EXERCISE INSTRUCTIONS: The following data has a line with "gas-phase ion-pair production" and a line with "the gas-phase ion-pair formation e⁻ + RuOCl". Write out exactly those lines and all the lines between them.

------------------------------------------------------------

Simulation summary

gas-phase dissociative ionization e⁻ + dmamp → (CH3)2NCH2C(O)CH3⁺ + CH3 + 2 e⁻, parent molecule: 1-dimethylamino-2-methyl-2-propoxyl radical by r2SCAN-D4//ωB97X-D3(BJ) (remark: not checked against measurements) => thermochemical threshold energy at 0 K 7.59 eV
TaCl4⁻ formation through loss of neutral SiCl3 in DEA to gaseous Ta(SiCl3)Cl4 by B2GP-PLYP-D3(BJ)//ωB97X-D3(BJ) (remark: not checked against measurements; a ground state's spin is unsure) => thermochemical threshold energy at 0 K 0.46 eV
gas-phase dissociative electron attachment e⁻ + GeH3(iPr) → GeH2(iPr) + H⁻ by CCSD(T)//ωB97X-D3(BJ) (remark: not checked against measurements) => thermochemical threshold energy at 0 K 2.90 eV
gas-phase dissociative electron attachment e⁻ + GaCl2(OSiMe3) → GaCl(OSiMe3) + Cl⁻ by B2GP-PLYP-D3(BJ)//ωB97X-D3(BJ) (remark: not checked against measurements) => thermochemical threshold energy at 0 K 0.70 eV
gas-phase dissociative electron attachment e⁻ + WMe4 → WMe3⁻ + CH3 by B2GP-PLYP-D3(BJ)//ωB97X-D3(BJ) (remark: not checked against measurements) => thermochemical threshold energy at 0 K 2.84 eV
gas-phase dissociative ionization e⁻ + Hacnac → CH3NHC(CH3)CHCO⁺ + CH3 + 2 e⁻, parent molecule: 4-methylamino-3-penten-2-one by ωB97M-V//ωB97X-D3(BJ) => thermochemical threshold energy at 0 K 9.09 eV
the gas-phase ion-pair formation e⁻ + SiF3(NEtMe) → SiF2(NEtMe)⁺ + F⁻ + e⁻ by ωB97M-V//ωB97X-D3(BJ) (remark: not checked against measurements) => thermochemical threshold energy at 0 K 10.59 eV
the gas-phase dissociative ionization e⁻ + nPrNH2 → NH2CH2CH2⁺ (rearranged) + CH3 + 2 e⁻, parent molecule: propylamine by PBE0-D3(BJ)//ωB97X-D3(BJ) => thermochemical threshold energy at 0 K 8.97 eV
gas-phase ion-pair formation e⁻ + Mo(cod)(CO)4 → Mo(cod)(CO)3⁻ + CO⁺ + e⁻, cod: 1,5-cyclooctadiene by r2SCAN-D4//ωB97X-D3(BJ) (remark: not checked against measurements) => thermochemical threshold energy at 0 K 13.93 eV
gas-phase DEA reaction SnHF + e⁻ → SnH⁻ + F by ωB97M-V//ωB97X-D3(BJ) (remark: not checked against measurements) => thermochemical threshold energy at 0 K 3.84 eV
gas-phase dissociative ionization e⁻ + Si(CH2tBu)(OMe)3 → Si(OMe)3⁺ + CH2tBu + 2 e⁻ by r2SCAN-D4//ωB97X-D3(BJ) (remark: not checked against measurements) => thermochemical threshold energy at 0 K 9.87 eV
the gas-phase dissociative electron attachment e⁻ + InMe(acac) → In(acac) + CH3⁻, acac: acetylacetonato by r2SCAN-D4//ωB97X-D3(BJ) (remark: not checked against measurements) => thermochemical threshold energy at 0 K 0.83 eV
dissociation of an isolated SO2Br2 molecule into SO2Br and Br⁻ upon capture of a free electron by CCSD(T)//ωB97X-D3(BJ) (remark: not checked against measurements) => thermochemical threshold energy at 0 K -1.46 eV
ionizing electron–Ti(CF3)Cl3 collision producing TiCl3 + CF3⁺ + 2e in the gas phase by PBE0-D3(BJ)//ωB97X-D3(BJ) (remark: not checked against measurements) => thermochemical threshold energy at 0 K 10.93 eV
gas-phase dissociative ionization e⁻ + Zr(CF3)(OMe)3 → Zr(CF3)(OMe)2 + OCH3⁺ (rearranged) + 2 e⁻ by ωB97M-V//ωB97X-D3(BJ) (remark: not checked against measurements) => thermochemical threshold energy at 0 K 12.05 eV
the gas-phase dissociative ionization e⁻ + SiF2(SH) → SiF(SH)⁺ + F + 2 e⁻ by B2GP-PLYP-D3(BJ)//ωB97X-D3(BJ) (remark: not checked against measurements) => thermochemical threshold energy at 0 K 13.92 eV
gas-phase dissociative electron attachment e⁻ + PH2(OMe) → PH2 + OCH3⁻ by B2GP-PLYP-D3(BJ)//ωB97X-D3(BJ) (remark: not checked against measurements) => thermochemical threshold energy at 0 K 1.83 eV
SnCl3⁻ formation through loss of neutral OCH2CF3 in DEA to gaseous SnCl3(OCH2CF3) by B2GP-PLYP-D3(BJ)//ωB97X-D3(BJ) (remark: not checked against measurements) => thermochemical threshold energy at 0 K -0.94 eV
electron-induced heterolytic dissociation RuF(CO)3 → RuF(CO)2⁻ + CO⁺ in the gas phase by PBE0-D3(BJ)//ωB97X-D3(BJ) (remark: not checked against measurements) => thermochemical threshold energy at 0 K 12.66 eV
gas-phase ion-pair formation e⁻ + P(tBu) → P⁻ + tBu⁺ + e⁻ by CCSD(T)//ωB97X-D3(BJ) (remark: not checked against measurements) => thermochemical threshold energy at 0 K 8.50 eV
gas-phase electron-impact dissociative ionization HfCl(OH)3 + e⁻ → Cl⁺ + Hf(OH)3 + 2e⁻ by r2SCAN-D4//ωB97X-D3(BJ) (remark: not checked against measurements) => thermochemical threshold energy at 0 K 18.39 eV
gas-phase electron-impact dissociative ionization WSF + e⁻ → F⁺ + WS + 2e⁻ by B2GP-PLYP-D3(BJ)//ωB97X-D3(BJ) (remark: not checked against measurements; a ground state's spin is unsure; spin-contaminated) => thermochemical threshold energy at 0 K 23.32 eV
the gas-phase dissociative electron attachment e⁻ + PtOBr → PtO + Br⁻ by CCSD(T)//ωB97X-D3(BJ) (remark: not checked against measurements; some of this molecule's thresholds have a large triples correction; a ground state's spin is unsure) => thermochemical threshold energy at 0 K -0.47 eV
the gas-phase dissociative ionization e⁻ + Co(MeCp) → Co + MeCp⁺ + 2 e⁻ by B2GP-PLYP-D3(BJ)//ωB97X-D3(BJ) (remark: not checked against measurements; a ground state's spin is unsure) => thermochemical threshold energy at 0 K 10.72 eV
gas-phase PH⁺ production via e⁻ + PH(CF3) → PH⁺ + CF3 + 2e⁻ by PBE0-D3(BJ)//ωB97X-D3(BJ) (remark: not checked against measurements) => thermochemical threshold energy at 0 K 13.00 eV
gas-phase ion-pair production with cation rearrangement (e⁻ + NSi2H6 → SiH3N⁺ + SiH3⁻ + e⁻), parent molecule: disilylaminyl radical by B2GP-PLYP-D3(BJ)//ωB97X-D3(BJ) (remark: not checked against measurements) => thermochemical threshold energy at 0 K 9.76 eV
dissociative electron attachment to gas-phase Sb(SH) giving SH⁻ and Sb by r2SCAN-D4//ωB97X-D3(BJ) (remark: not checked against measurements) => thermochemical threshold energy at 0 K 0.23 eV
gas-phase DEA reaction SnOI + e⁻ → SnI⁻ + O by B2GP-PLYP-D3(BJ)//ωB97X-D3(BJ) (remark: not checked against measurements) => thermochemical threshold energy at 0 K 1.80 eV
the gas-phase ion-pair formation e⁻ + RuOCl → RuCl⁺ + O⁻ + e⁻ by CCSD(T)//ωB97X-D3(BJ) (remark: not checked against measurements; some of this molecule's thresholds have a large triples correction; a ground state's spin is unsure) => thermochemical threshold energy at 0 K 11.54 eV
gas-phase DEA reaction SF6 + e⁻ → SF5⁻ + F by r2SCAN-D4//ωB97X-D3(BJ) (remark: not checked against measurements) => thermochemical threshold energy at 0 K 0.30 eV
Cl⁻ + Ge(NH2)2⁺ ion-pair channel of gas-phase GeCl(NH2)2 under electron impact by PBE0-D3(BJ)//ωB97X-D3(BJ) (remark: not checked against measurements) => thermochemical threshold energy at 0 K 7.16 eV
the gas-phase dissociative electron attachment e⁻ + Ru(EtCp)Me(CO) → Ru(EtCp)(CO)⁻ + CH3 by ωB97M-V//ωB97X-D3(BJ) (remark: not checked against measurements) => thermochemical threshold energy at 0 K 1.46 eV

------------------------------------------------------------

ANSWER TO THIS PROBLEM:
gas-phase ion-pair production with cation rearrangement (e⁻ + NSi2H6 → SiH3N⁺ + SiH3⁻ + e⁻), parent molecule: disilylaminyl radical by B2GP-PLYP-D3(BJ)//ωB97X-D3(BJ) (remark: not checked against measurements) => thermochemical threshold energy at 0 K 9.76 eV
dissociative electron attachment to gas-phase Sb(SH) giving SH⁻ and Sb by r2SCAN-D4//ωB97X-D3(BJ) (remark: not checked against measurements) => thermochemical threshold energy at 0 K 0.23 eV
gas-phase DEA reaction SnOI + e⁻ → SnI⁻ + O by B2GP-PLYP-D3(BJ)//ωB97X-D3(BJ) (remark: not checked against measurements) => thermochemical threshold energy at 0 K 1.80 eV
the gas-phase ion-pair formation e⁻ + RuOCl → RuCl⁺ + O⁻ + e⁻ by CCSD(T)//ωB97X-D3(BJ) (remark: not checked against measurements; some of this molecule's thresholds have a large triples correction; a ground state's spin is unsure) => thermochemical threshold energy at 0 K 11.54 eV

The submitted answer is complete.